## Activity:
Once the lines below holding the string "antiperovskite" are counted, give that number alone.

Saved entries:
◇ ◇ ◇ ◇ ◇
Machine-learning estimates, not calculations

a film of orthorhombic Rh2O3(100) on tetragonal Cu2ZnGeS4(110) was studied in ML-estimated r2SCAN+rVV10, where its work of separation equals 1 J/m².
Within ML-estimated r2SCAN+rVV10, Pm-3m TmAu(110) on Ama2 Sr2SnS4(010) (remark: this method failed a lab check: work of separation) is found to have a work of separation of 1.2 J/m².
a film of tetragonal CrO2(110) on orthorhombic W2C(010) was studied in ML-estimated r2SCAN+rVV10, where its work of separation equals 3 J/m².
a film of orthorhombic YGe3(001) on α-Pt2Si(101) was studied in ML-estimated r2SCAN+rVV10, where its work of separation equals 2.7 J/m².
Within ML-estimated r2SCAN+rVV10, a film of C49 ZrSi2(010) on trigonal SrSb2O6(10-12) (remark: this method failed a lab check: work of separation) is found to have a work of separation of 2.8 J/m².
Pm-3n V3Sb(100) on P63/mmc VP(10-10) was studied in ML-estimated r2SCAN+rVV10, where its work of separation equals 3.4 J/m².
Within ML-estimated r2SCAN+rVV10, Fm-3m Al(110) on P3221 SiO2(10-11) (remark: this method failed a lab check: work of separation) is found to have a work of separation of 2.2 J/m².
a film of C15 YRh2(110) on vacancy-ordered double perovskite Cs2ZrCl6(110) was studied in ML-estimated r2SCAN+rVV10 (remark: this method failed a lab check: work of separation), where its work of separation equals 0.6 J/m².
Within ML-estimated r2SCAN+rVV10, a film of trigonal Ta2C(0001) on cubic Ca(110) is found to have a work of separation of 1.9 J/m².
a film of CsCl-type LiTl(100) on cubic NbO(100) was studied in ML-estimated r2SCAN+rVV10, where its work of separation equals 1.8 J/m².
Within ML-estimated r2SCAN+rVV10, a film of hexagonal Hf5Ge3(10-10) on hexagonal ZrB2(10-11) is found to have a work of separation of 4.2 J/m².
Pm-3n V3Si(111) on R3m MoS2(0001) was studied in ML-estimated r2SCAN+rVV10 (remark: this method failed a lab check: work of separation), where its work of separation equals 1.8 J/m².
P63/mcm Y5Si3(0001) on R-3m KTbS2(0001) was studied in ML-estimated r2SCAN+rVV10 (remark: this method failed a lab check: work of separation), where its work of separation equals 0.9 J/m².
Within ML-estimated r2SCAN+rVV10, a film of cubic BaMoO3(110) on hexagonal CuScO2(10-10) (remark: this method failed a lab check: work of separation) is found to have a work of separation of 1.2 J/m².
a film of tetragonal Co2B(211) on trigonal HfS2(0001) was studied in ML-estimated r2SCAN+rVV10 (remark: this method failed a lab check: work of separation), where its work of separation equals 0.9 J/m².
a film of tetragonal AgAuF4(110) on monoclinic Cu2GeSe3(010) was studied in ML-estimated r2SCAN+rVV10, where its work of separation equals 0.7 J/m².
a film of trigonal Pr2O2S(0001) on monoclinic TiS3(001) was studied in ML-estimated r2SCAN+rVV10, where its work of separation equals 0.5 J/m².
Within ML-estimated r2SCAN+rVV10, a film of C15 ScNi2(110) on cubic antiperovskite Ca3PN(110) (remark: this method failed a lab check: work of separation) is found to have a work of separation of 2.4 J/m².
a film of hexagonal LaGa2(10-12) on chalcopyrite CuAlTe2(001) was studied in ML-estimated r2SCAN+rVV10 (remark: this method failed a lab check: work of separation), where its work of separation equals 1.6 J/m².
Within ML-estimated r2SCAN+rVV10, Pm-3m SrZrO3(110) on F-43m InAs(110) is found to have a work of separation of 1.2 J/m².
a film of half-Heusler VFeSb(110) on tetragonal BaHfN2(001) was studied in ML-estimated r2SCAN+rVV10, where its work of separation equals 0.8 J/m².
Within ML-estimated r2SCAN+rVV10, a film of monoclinic Y2Si2O7(010) on orthorhombic AlTaO4(010) is found to have a work of separation of 1.8 J/m².
a film of tetragonal CoPt(101) on cubic GaAs(111)A was studied in ML-estimated r2SCAN+rVV10 (remark: this method failed a lab check: work of separation), where its work of separation equals 1.9 J/m².
Within ML-estimated r2SCAN+rVV10, Pm-3m Ti3AlC(100) on P63/mmc Zr2InN(0001) is found to have a work of separation of 4 J/m².
Mg(0001)/anti-CdI2-type Ta2C(0001) was studied in ML-estimated r2SCAN+rVV10 (remark: this method has passed no lab check, and failed one on pairs that react), where its work of separation equals 3.1 J/m².
a film of tetragonal Co2B(211) on tetragonal TiSb2(110) was studied in ML-estimated r2SCAN+rVV10, where its work of separation equals 2.8 J/m².
Within ML-estimated r2SCAN+rVV10, a film of orthorhombic Cu2GeTe3(010) on cubic GeTe(110) (remark: this method failed a lab check: work of separation) is found to have a work of separation of 0.7 J/m².
a film of tetragonal InGaSb2(100) [zincblende (110)] on antiperovskite Sr3BiN(100) was studied in ML-estimated r2SCAN+rVV10, where its work of separation equals 1 J/m².
Within ML-estimated r2SCAN+rVV10, F-43m TbNiSb(110) on R-3m KBiS2(10-14) is found to have a work of separation of 1.1 J/m².
a film of tetragonal TiAl3(112) on orthorhombic LaGaO3(001) was studied in ML-estimated r2SCAN+rVV10 (remark: this method failed a lab check: work of separation), where its work of separation equals 1.6 J/m².
a film of 1T-PtTe2(0001) on tetragonal ZrO2(101) was studied in ML-estimated r2SCAN+rVV10 (remark: this method failed a lab check: work of separation), where its work of separation equals 0.4 J/m².
a film of monoclinic In2Ge2O7(111) on cubic SrTe(100) was studied in ML-estimated r2SCAN+rVV10, where its work of separation equals 0.8 J/m².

Estimated by a model fitted to DFT

Compound & Theory & Remark & Work of separation [J/m²] \\
\hline
Cmcm YGe3(001) on P42/nmc HfO2(100) & ML-predicted r2SCAN+rVV10 & this method failed a lab check: work of separation & 1.1 \\
KPrTe$_{2}$ (10-14)/InGaP$_{2}$ (100) [zincblende (110)] interface & ML-predicted r2SCAN+rVV10 & - & 0.4 \\
InTe (110)/Rb$_{2}$S (110) interface & ML-predicted r2SCAN+rVV10 & this method failed a lab check: work of separation & 0.6 \\
film of Ag (001) on B-terminated MgB$_{2}$ (10−14) & ML-predicted r2SCAN+rVV10 & this method has passed no lab check, and failed one on pairs that react & 1.8 \\
TiSb$_{2}$ (112)/Pm (0001) interface & ML-predicted r2SCAN+rVV10 & - & 2.4 \\
film of TiN (001) on ZrSi$_{2}$ (001) & ML-predicted r2SCAN+rVV10 & this method has passed no lab check, and failed one on pairs that react & 1.8 \\
PtCoO$_{2}$ (0001)/Fe (110) interface & ML-predicted r2SCAN+rVV10 & - & 5.9 \\
Sr$_{3}$Ti$_{2}$O$_{7}$ (001)/LaOF (001) interface & ML-predicted r2SCAN+rVV10 & - & 1.4 \\
HoMg (100)/TiSe$_{2}$ (0001) interface & ML-predicted r2SCAN+rVV10 & - & 2.4 \\
Pnma PdSi(011) on Cmc21 Zn2PN3(100) & ML-predicted r2SCAN+rVV10 & this method failed a lab check: work of separation & 1.8 \\
P-3m1 Er2O2Se(01-11) on Fd-3m MgSc2S4(100) & ML-predicted r2SCAN+rVV10 & - & 0.7 \\
ZrGe$_{2}$ (010)/CuGaS$_{2}$ (110) interface & ML-predicted r2SCAN+rVV10 & this method failed a lab check: work of separation & 1.6 \\
SrMg$_{2}$N$_{2}$ (0001)/Sc$_{2}$O$_{2}$S (0001) interface & ML-predicted r2SCAN+rVV10 & - & 1.7 \\
Zr$_{2}$InN (0001)/NbO (100) interface & ML-predicted r2SCAN+rVV10 & - & 4 \\
YRh$_{2}$ (100)/Si (110) interface & ML-predicted r2SCAN+rVV10 & this method failed a lab check: work of separation & 3.5 \\
Fm-3m MgS(100) on P4/nmm BaHfN2(001) & ML-predicted r2SCAN+rVV10 & - & 0.6 \\
Pb$_{3}$O$_{4}$ (100)/SrO (100) interface & ML-predicted r2SCAN+rVV10 & - & 0.8 \\
TiIr$_{3}$ (110)/Au (111) interface & ML-predicted r2SCAN+rVV10 & - & 3.2 \\
LaRu$_{2}$ (111)/ThNi$_{2}$ (0001) interface & ML-predicted r2SCAN+rVV10 & - & 3.2 \\
LiPd (0001)/YB$_{2}$ (11-20) interface & ML-predicted r2SCAN+rVV10 & - & 3.1 \\
Hf$_{3}$Ge$_{2}$ (100)/ThRh$_{3}$ (100) interface & ML-predicted r2SCAN+rVV10 & - & 5.3 \\
Zr$_{3}$AlN (021)/TbMg (100) interface & ML-predicted r2SCAN+rVV10 & - & 2.7 \\
Imma BaAg2(011) on P63/mmc Ti2AlN(0001) & ML-predicted r2SCAN+rVV10 & - & 2.2 \\
Pm-3n Mo3Ge(100) on R-3m BaGeF6(10-10) & ML-predicted r2SCAN+rVV10 & this method failed a lab check: work of separation & 0.9 \\
Cmcm ZrSi2(010) on Cmcm CrB(010) & ML-predicted r2SCAN+rVV10 & - & 4.8 \\
SrPd$_{5}$ (10-10)/ZnV$_{2}$O$_{6}$ (001) interface & ML-predicted r2SCAN+rVV10 & this method failed a lab check: work of separation & 1.6 \\
NiCl$_{2}$ (0001)/Bi$_{2}$O$_{2}$Se (101) interface & ML-predicted r2SCAN+rVV10 & - & 0.3 \\
Ti$_{3}$InN (100)/TiRu (110) interface & ML-predicted r2SCAN+rVV10 & - & 4 \\
SrHg (100)/MgAl$_{2}$O$_{4}$ (100) interface & ML-predicted r2SCAN+rVV10 & this method failed a lab check: work of separation & 2.4 \\
Ni$_{2}$Si (100)/Na$_{2}$Se (110) interface & ML-predicted r2SCAN+rVV10 & this method failed a lab check: work of separation & 1.2 \\
film of AgMg (110) on Na$_{2}$O (111) & ML-predicted r2SCAN+rVV10 & this method failed a lab check: a work of adhesion's change between two substrates & 0.7 \\
Pm-3n W(100) on P213 CoSi(100) & ML-predicted r2SCAN+rVV10 & - & 4.7 \\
◇ ◇ ◇ ◇ ◇
## Response:
2